**Work to be completed:** Pick each line containing the word "electron" out of the data below.

**Data for the task:**
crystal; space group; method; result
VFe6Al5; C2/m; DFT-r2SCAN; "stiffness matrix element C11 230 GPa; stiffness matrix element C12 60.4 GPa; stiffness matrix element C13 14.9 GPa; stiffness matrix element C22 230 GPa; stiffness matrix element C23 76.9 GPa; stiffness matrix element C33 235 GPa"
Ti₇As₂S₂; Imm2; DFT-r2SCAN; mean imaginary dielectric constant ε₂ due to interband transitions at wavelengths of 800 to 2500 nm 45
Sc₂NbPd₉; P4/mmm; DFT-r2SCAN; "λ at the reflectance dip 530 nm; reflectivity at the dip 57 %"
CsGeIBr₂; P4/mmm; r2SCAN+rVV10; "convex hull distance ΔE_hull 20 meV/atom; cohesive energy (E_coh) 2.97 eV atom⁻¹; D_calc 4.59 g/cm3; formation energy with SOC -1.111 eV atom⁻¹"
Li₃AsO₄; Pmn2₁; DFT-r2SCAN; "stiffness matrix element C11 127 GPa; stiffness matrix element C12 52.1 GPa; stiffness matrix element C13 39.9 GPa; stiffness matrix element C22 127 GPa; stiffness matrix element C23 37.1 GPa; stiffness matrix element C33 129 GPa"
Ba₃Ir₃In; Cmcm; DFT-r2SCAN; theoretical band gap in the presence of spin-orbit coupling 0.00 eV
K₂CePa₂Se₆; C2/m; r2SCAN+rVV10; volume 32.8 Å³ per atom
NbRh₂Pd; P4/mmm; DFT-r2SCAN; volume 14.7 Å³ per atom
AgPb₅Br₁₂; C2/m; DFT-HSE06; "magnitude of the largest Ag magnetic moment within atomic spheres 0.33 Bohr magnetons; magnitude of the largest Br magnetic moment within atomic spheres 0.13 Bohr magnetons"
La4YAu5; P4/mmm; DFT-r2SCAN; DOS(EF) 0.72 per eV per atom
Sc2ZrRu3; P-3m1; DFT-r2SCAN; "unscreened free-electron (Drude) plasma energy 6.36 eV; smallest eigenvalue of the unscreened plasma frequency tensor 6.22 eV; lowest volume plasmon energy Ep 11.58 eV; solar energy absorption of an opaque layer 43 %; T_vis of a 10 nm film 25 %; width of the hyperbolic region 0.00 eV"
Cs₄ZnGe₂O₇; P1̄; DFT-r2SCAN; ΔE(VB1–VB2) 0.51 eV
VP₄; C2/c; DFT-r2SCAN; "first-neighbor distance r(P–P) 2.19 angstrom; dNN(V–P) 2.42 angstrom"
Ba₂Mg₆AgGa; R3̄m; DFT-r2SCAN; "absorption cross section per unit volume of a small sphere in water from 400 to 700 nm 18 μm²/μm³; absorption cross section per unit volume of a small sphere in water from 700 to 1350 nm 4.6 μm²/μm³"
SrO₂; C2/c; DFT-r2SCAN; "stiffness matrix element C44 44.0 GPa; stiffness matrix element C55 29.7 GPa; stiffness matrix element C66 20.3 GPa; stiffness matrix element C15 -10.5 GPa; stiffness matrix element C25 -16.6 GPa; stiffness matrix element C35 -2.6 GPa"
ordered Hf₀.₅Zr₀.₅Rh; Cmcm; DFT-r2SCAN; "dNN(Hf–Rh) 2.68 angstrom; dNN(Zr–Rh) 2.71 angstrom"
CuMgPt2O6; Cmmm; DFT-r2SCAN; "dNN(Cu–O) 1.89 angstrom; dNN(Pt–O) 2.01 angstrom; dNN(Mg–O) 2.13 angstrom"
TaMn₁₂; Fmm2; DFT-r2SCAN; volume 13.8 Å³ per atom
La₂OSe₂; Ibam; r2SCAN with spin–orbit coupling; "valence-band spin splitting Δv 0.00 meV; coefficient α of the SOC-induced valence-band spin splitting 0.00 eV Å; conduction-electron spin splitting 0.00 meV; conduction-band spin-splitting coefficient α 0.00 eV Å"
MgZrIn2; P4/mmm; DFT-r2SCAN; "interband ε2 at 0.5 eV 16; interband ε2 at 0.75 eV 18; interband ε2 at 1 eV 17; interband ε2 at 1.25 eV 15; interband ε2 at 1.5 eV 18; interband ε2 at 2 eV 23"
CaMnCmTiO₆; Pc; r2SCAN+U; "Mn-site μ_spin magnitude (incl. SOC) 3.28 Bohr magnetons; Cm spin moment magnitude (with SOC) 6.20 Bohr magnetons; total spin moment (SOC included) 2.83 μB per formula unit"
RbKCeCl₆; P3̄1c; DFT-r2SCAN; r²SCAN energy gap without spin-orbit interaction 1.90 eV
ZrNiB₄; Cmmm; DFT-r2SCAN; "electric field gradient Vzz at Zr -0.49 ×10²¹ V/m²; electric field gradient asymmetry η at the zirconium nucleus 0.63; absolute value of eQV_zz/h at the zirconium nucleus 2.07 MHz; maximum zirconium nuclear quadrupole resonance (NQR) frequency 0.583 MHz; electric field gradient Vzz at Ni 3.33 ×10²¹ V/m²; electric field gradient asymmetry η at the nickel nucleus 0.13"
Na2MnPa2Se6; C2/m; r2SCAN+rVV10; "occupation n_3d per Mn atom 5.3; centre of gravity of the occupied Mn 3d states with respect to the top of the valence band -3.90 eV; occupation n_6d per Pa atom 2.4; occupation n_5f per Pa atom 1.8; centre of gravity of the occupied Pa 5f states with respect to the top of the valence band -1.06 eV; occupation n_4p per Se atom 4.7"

* * *

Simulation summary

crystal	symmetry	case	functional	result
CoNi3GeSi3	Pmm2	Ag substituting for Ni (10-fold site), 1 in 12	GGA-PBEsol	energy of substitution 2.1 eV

**Answer to this task:**
Sc2ZrRu3; P-3m1; DFT-r2SCAN; "unscreened free-electron (Drude) plasma energy 6.36 eV; smallest eigenvalue of the unscreened plasma frequency tensor 6.22 eV; lowest volume plasmon energy Ep 11.58 eV; solar energy absorption of an opaque layer 43 %; T_vis of a 10 nm film 25 %; width of the hyperbolic region 0.00 eV"
La₂OSe₂; Ibam; r2SCAN with spin–orbit coupling; "valence-band spin splitting Δv 0.00 meV; coefficient α of the SOC-induced valence-band spin splitting 0.00 eV Å; conduction-electron spin splitting 0.00 meV; conduction-band spin-splitting coefficient α 0.00 eV Å"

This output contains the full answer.